§ **Work instructions**
Find the word "between" in the listing; pull out each line holding it.

══════════════════════════════

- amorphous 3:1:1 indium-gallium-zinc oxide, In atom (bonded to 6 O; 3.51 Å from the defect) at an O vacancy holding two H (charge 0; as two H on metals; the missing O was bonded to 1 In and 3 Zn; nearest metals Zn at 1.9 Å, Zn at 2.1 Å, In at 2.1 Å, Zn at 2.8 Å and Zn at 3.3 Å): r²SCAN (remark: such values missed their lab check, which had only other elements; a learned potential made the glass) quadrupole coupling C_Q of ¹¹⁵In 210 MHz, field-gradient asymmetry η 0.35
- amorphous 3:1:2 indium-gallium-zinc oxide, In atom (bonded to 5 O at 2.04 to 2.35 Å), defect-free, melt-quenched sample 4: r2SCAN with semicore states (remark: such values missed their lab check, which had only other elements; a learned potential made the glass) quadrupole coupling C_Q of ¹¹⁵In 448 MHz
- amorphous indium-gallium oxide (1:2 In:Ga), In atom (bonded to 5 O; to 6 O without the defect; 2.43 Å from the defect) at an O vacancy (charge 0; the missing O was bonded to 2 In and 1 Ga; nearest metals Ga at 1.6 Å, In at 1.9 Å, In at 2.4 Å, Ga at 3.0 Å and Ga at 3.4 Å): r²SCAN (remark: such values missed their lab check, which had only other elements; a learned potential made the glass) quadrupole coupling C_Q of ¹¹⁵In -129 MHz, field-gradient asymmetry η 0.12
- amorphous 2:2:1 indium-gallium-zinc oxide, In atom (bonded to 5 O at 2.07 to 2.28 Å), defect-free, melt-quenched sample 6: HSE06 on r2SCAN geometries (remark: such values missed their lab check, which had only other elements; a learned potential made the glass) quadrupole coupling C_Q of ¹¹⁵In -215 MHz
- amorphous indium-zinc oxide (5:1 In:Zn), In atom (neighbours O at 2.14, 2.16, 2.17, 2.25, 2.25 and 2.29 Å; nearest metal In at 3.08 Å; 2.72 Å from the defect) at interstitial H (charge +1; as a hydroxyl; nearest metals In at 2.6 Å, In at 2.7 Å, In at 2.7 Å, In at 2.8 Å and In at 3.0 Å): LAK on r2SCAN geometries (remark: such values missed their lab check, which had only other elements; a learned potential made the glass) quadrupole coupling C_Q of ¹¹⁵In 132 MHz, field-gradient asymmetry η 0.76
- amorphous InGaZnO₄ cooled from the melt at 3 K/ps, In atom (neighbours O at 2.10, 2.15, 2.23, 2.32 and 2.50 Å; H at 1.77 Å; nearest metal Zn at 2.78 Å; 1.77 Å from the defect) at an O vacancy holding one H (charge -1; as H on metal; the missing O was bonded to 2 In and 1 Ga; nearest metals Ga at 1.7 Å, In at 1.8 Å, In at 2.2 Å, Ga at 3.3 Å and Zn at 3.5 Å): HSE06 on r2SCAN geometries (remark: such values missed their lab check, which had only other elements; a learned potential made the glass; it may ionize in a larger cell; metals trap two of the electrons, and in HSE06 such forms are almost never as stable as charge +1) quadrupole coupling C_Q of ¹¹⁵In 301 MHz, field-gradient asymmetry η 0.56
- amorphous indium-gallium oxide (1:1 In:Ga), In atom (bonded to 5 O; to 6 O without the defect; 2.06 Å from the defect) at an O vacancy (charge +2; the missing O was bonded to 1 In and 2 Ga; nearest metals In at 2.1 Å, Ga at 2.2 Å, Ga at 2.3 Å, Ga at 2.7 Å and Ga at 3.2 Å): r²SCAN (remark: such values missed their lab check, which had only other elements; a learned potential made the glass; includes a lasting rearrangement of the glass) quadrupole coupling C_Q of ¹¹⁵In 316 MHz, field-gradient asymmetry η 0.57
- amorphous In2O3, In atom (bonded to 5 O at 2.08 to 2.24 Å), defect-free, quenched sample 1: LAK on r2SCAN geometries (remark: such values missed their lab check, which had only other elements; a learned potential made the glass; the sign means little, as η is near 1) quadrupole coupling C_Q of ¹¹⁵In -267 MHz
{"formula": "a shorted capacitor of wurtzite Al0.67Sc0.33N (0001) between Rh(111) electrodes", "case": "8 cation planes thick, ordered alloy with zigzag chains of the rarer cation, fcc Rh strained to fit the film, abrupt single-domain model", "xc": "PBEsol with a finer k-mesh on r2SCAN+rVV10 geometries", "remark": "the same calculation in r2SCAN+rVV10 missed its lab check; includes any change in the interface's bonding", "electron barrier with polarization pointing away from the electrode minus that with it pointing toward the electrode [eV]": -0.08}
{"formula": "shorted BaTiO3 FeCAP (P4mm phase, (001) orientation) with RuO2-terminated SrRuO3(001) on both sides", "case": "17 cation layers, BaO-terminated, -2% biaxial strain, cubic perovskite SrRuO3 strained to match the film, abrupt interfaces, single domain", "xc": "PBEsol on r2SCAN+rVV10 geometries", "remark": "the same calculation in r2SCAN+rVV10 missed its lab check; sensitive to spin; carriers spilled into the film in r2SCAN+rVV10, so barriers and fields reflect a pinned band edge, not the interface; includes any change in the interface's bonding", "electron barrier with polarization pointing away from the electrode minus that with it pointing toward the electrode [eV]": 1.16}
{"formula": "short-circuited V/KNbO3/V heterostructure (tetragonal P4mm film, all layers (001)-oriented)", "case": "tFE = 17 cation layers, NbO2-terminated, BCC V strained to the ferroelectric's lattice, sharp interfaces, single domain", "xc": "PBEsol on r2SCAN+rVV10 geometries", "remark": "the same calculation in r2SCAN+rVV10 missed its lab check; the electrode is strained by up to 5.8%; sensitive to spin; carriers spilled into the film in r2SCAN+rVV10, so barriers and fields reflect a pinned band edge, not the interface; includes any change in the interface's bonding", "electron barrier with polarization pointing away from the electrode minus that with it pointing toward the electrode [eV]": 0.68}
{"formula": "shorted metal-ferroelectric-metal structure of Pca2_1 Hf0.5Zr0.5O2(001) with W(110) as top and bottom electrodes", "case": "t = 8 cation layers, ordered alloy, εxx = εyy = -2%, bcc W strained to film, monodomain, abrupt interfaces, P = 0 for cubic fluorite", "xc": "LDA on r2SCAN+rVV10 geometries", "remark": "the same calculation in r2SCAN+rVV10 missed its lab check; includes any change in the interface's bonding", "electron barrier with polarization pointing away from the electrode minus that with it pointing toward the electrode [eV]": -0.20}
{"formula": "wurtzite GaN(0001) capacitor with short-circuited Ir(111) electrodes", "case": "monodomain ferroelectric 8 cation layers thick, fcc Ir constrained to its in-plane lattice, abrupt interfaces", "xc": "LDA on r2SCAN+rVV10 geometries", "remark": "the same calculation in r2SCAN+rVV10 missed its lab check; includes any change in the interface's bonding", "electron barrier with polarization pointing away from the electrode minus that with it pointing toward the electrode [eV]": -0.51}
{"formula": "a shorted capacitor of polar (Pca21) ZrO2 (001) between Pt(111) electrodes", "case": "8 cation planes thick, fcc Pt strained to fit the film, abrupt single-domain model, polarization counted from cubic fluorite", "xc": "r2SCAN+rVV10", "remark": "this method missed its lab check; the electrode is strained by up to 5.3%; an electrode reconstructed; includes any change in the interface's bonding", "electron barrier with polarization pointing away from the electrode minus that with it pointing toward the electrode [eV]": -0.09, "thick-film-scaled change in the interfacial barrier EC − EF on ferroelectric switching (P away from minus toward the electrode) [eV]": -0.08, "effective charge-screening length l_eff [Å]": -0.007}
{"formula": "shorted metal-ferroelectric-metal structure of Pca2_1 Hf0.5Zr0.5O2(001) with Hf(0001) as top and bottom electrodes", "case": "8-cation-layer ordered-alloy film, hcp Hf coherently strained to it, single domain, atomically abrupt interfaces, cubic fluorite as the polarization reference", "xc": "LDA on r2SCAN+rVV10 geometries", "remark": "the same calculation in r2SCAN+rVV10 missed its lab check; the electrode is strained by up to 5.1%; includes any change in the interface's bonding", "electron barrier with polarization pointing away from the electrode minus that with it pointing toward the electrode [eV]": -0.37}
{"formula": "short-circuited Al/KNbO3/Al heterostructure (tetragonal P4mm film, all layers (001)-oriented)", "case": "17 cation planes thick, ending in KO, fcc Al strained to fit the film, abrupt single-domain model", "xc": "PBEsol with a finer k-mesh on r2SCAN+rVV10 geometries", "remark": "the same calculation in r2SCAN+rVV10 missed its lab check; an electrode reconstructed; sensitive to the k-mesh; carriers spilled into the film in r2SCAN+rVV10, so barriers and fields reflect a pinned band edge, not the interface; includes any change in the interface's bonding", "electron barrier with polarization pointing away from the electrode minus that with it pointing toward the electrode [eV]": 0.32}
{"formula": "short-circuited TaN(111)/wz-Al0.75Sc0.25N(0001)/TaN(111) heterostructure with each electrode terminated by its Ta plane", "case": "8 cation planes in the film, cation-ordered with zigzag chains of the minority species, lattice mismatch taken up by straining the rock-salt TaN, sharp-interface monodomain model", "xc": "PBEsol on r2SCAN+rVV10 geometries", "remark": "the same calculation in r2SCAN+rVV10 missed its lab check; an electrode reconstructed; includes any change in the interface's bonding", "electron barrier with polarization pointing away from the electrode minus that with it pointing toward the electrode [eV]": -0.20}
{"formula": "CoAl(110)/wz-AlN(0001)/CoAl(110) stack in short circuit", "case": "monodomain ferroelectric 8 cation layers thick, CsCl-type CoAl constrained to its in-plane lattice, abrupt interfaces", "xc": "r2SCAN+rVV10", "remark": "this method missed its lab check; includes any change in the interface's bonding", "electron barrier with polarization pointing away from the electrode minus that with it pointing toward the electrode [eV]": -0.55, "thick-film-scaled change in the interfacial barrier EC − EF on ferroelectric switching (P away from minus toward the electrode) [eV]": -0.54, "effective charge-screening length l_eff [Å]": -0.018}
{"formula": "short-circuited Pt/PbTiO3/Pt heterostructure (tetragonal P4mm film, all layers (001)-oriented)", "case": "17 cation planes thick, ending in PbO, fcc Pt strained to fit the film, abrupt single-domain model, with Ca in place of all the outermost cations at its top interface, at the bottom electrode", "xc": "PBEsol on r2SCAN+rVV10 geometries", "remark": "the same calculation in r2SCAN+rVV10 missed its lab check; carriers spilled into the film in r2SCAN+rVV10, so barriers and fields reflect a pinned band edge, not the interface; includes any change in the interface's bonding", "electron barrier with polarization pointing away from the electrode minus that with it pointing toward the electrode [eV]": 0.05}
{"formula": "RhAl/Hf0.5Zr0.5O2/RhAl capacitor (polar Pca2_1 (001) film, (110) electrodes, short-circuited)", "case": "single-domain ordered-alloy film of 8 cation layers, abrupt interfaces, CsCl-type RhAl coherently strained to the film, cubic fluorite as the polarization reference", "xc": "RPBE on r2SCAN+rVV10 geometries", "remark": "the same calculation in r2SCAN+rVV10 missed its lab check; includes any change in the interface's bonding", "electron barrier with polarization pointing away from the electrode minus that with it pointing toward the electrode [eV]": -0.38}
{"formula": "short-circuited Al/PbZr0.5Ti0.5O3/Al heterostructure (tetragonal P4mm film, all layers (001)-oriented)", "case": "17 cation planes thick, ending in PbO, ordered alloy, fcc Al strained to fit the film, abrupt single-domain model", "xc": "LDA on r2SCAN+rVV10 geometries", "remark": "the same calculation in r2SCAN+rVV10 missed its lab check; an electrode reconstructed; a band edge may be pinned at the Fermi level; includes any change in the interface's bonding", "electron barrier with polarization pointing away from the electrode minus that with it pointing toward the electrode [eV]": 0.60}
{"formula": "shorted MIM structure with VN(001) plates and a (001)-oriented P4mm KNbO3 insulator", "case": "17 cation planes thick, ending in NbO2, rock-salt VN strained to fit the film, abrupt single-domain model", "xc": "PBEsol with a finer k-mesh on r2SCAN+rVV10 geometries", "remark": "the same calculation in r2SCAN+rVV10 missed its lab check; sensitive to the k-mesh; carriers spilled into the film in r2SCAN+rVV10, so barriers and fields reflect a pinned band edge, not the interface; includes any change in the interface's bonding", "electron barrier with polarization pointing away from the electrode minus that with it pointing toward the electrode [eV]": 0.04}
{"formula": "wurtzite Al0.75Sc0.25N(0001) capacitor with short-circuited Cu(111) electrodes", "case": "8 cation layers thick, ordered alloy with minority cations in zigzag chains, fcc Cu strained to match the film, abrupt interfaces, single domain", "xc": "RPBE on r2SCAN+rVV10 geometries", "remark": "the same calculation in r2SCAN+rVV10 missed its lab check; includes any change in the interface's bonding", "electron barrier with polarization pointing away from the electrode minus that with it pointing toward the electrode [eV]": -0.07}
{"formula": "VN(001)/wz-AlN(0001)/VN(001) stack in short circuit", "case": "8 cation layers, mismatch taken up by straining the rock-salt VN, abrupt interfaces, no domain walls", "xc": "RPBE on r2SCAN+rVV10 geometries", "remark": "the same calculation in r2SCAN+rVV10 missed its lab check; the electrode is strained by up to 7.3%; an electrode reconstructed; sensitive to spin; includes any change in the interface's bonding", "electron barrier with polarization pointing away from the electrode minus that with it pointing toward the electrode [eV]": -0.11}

══════════════════════════════

§ **Task response**
{"formula": "a shorted capacitor of wurtzite Al0.67Sc0.33N (0001) between Rh(111) electrodes", "case": "8 cation planes thick, ordered alloy with zigzag chains of the rarer cation, fcc Rh strained to fit the film, abrupt single-domain model", "xc": "PBEsol with a finer k-mesh on r2SCAN+rVV10 geometries", "remark": "the same calculation in r2SCAN+rVV10 missed its lab check; includes any change in the interface's bonding", "electron barrier with polarization pointing away from the electrode minus that with it pointing toward the electrode [eV]": -0.08}
{"formula": "a shorted capacitor of polar (Pca21) ZrO2 (001) between Pt(111) electrodes", "case": "8 cation planes thick, fcc Pt strained to fit the film, abrupt single-domain model, polarization counted from cubic fluorite", "xc": "r2SCAN+rVV10", "remark": "this method missed its lab check; the electrode is strained by up to 5.3%; an electrode reconstructed; includes any change in the interface's bonding", "electron barrier with polarization pointing away from the electrode minus that with it pointing toward the electrode [eV]": -0.09, "thick-film-scaled change in the interfacial barrier EC − EF on ferroelectric switching (P away from minus toward the electrode) [eV]": -0.08, "effective charge-screening length l_eff [Å]": -0.007}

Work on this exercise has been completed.